PROBLEM DETAILS:
Every entry must come back exactly as it was written.

(GIVEN ENTRIES begins)

DFT results

GGA-PBEsol predicts that a sheet of CoCrCl6 (+2% uniaxial strain along a shortest lattice vector) has a magnetization M of 0.38 μB/atom.
GW (G0W0 from LDA) gives LiF (Fm-3m) a calculated bandgap energy of 14.87 eV. Experiment gives it a band gap of 13.6 eV (direct).
rigid-ion Morse (force field) gives orthorhombic ordered Sn0.75Ge0.25O2 (Pmmm) an E − E(Pmm2 ordering) of 7.002 meV/atom.
GGA-PBEsol predicts that monoclinic Fe5Ni3 intermetallic (C2) (-4.5% strain along [010], no Poisson relaxation) has a magnetization M of 1.67 μB/atom. Experiment gives unstrained Fe0.625Ni0.375 (alloy) a saturation moment per atom of 1.914 μB (2 K, mean moment, mainly fcc).
PET-OMat-S (machine-learned potential) gives tetragonal strontium copper sulfide (SrCu2S2) (I4/mmm) (remark: without LO-TO splitting) a highest phonon wavenumber at q = 0 (without LO–TO splitting) of 295 1/cm.
GGA-PBE predicts that hexagonal lanthanum bismuth iron oxide (La2BiFeO6) (P-6m2) has a magnetization M of 0.42 μB/atom.
HSE06@PBE predicts that a sheet of Na2H6SnO6 has a calculated direct gap Eg,dir of 5.720 eV.
SCAN gives CoPd (Pmm2) (spins ferromagnetic) a DOS within ~0.2 eV of EF of 0.798 states/eV per atom, a spin polarization near EF of -68.95 % and a maximum atom-resolved spin moment of 2.100 μB. In the lab, CoPd (phase not stated) shows an ordered moment of 2 μB (for Co, neutron diffraction).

(GIVEN ENTRIES ends)

SOLUTION TO THE PROBLEM:
DFT results

GGA-PBEsol predicts that a sheet of CoCrCl6 (+2% uniaxial strain along a shortest lattice vector) has a magnetization M of 0.38 μB/atom.
GW (G0W0 from LDA) gives LiF (Fm-3m) a calculated bandgap energy of 14.87 eV. Experiment gives it a band gap of 13.6 eV (direct).
rigid-ion Morse (force field) gives orthorhombic ordered Sn0.75Ge0.25O2 (Pmmm) an E − E(Pmm2 ordering) of 7.002 meV/atom.
GGA-PBEsol predicts that monoclinic Fe5Ni3 intermetallic (C2) (-4.5% strain along [010], no Poisson relaxation) has a magnetization M of 1.67 μB/atom. Experiment gives unstrained Fe0.625Ni0.375 (alloy) a saturation moment per atom of 1.914 μB (2 K, mean moment, mainly fcc).
PET-OMat-S (machine-learned potential) gives tetragonal strontium copper sulfide (SrCu2S2) (I4/mmm) (remark: without LO-TO splitting) a highest phonon wavenumber at q = 0 (without LO–TO splitting) of 295 1/cm.
GGA-PBE predicts that hexagonal lanthanum bismuth iron oxide (La2BiFeO6) (P-6m2) has a magnetization M of 0.42 μB/atom.
HSE06@PBE predicts that a sheet of Na2H6SnO6 has a calculated direct gap Eg,dir of 5.720 eV.
SCAN gives CoPd (Pmm2) (spins ferromagnetic) a DOS within ~0.2 eV of EF of 0.798 states/eV per atom, a spin polarization near EF of -68.95 % and a maximum atom-resolved spin moment of 2.100 μB. In the lab, CoPd (phase not stated) shows an ordered moment of 2 μB (for Co, neutron diffraction).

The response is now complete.